» Exercise instructions: Print out the full listing below, word for word.

» Source data:

---

Computed values

Q: What does transition-state theory on optB88-vdW//r2SCAN+rVV10 (no better than guessing on published processes) give for the initial uptake of dicarbonyl(methylcyclopentadienyl)(nitrosyl)molybdenum after the inhibitor acetic acid (100 Pa; a layer with a one-molecule gap in each cell wherever it stays) on bare W(110) versus amorphous Si3N4 with 4.3 NH2 and 4.3 NH per nm² (precursor at 10 Pa) (remark: r2SCAN+rVV10 missed its lab check on sticking probabilities; first steps on ideal surfaces, not a film's selectivity; one patch of a glass that a learned potential made; the limits are for a further step that takes 1 s or no time; the slab has a lower form; this approach missed its lab check on selectivity; uptake on W(110) is rough)?
A: The lower limit of log_10[R_uptake(W(110))/R_uptake(Si3N4)] at 150 °C is -15.5, the lower limit of log_10[R_uptake(W(110))/R_uptake(Si3N4)] at 250 °C is -13.3, the lower limit of log_10[R_uptake(W(110))/R_uptake(Si3N4)] at 350 °C is -11.8, the upper limit of log10(R_W(110)/R_Si3N4) for uptake at 150 °C is -9.0, the upper limit of log10(R_W(110)/R_Si3N4) for uptake at 250 °C is -8.1 and the upper limit of log10(R_W(110)/R_Si3N4) for uptake at 350 °C is -7.4.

---

» Result for this task:
Computed values

Q: What does transition-state theory on optB88-vdW//r2SCAN+rVV10 (no better than guessing on published processes) give for the initial uptake of dicarbonyl(methylcyclopentadienyl)(nitrosyl)molybdenum after the inhibitor acetic acid (100 Pa; a layer with a one-molecule gap in each cell wherever it stays) on bare W(110) versus amorphous Si3N4 with 4.3 NH2 and 4.3 NH per nm² (precursor at 10 Pa) (remark: r2SCAN+rVV10 missed its lab check on sticking probabilities; first steps on ideal surfaces, not a film's selectivity; one patch of a glass that a learned potential made; the limits are for a further step that takes 1 s or no time; the slab has a lower form; this approach missed its lab check on selectivity; uptake on W(110) is rough)?
A: The lower limit of log_10[R_uptake(W(110))/R_uptake(Si3N4)] at 150 °C is -15.5, the lower limit of log_10[R_uptake(W(110))/R_uptake(Si3N4)] at 250 °C is -13.3, the lower limit of log_10[R_uptake(W(110))/R_uptake(Si3N4)] at 350 °C is -11.8, the upper limit of log10(R_W(110)/R_Si3N4) for uptake at 150 °C is -9.0, the upper limit of log10(R_W(110)/R_Si3N4) for uptake at 250 °C is -8.1 and the upper limit of log10(R_W(110)/R_Si3N4) for uptake at 350 °C is -7.4.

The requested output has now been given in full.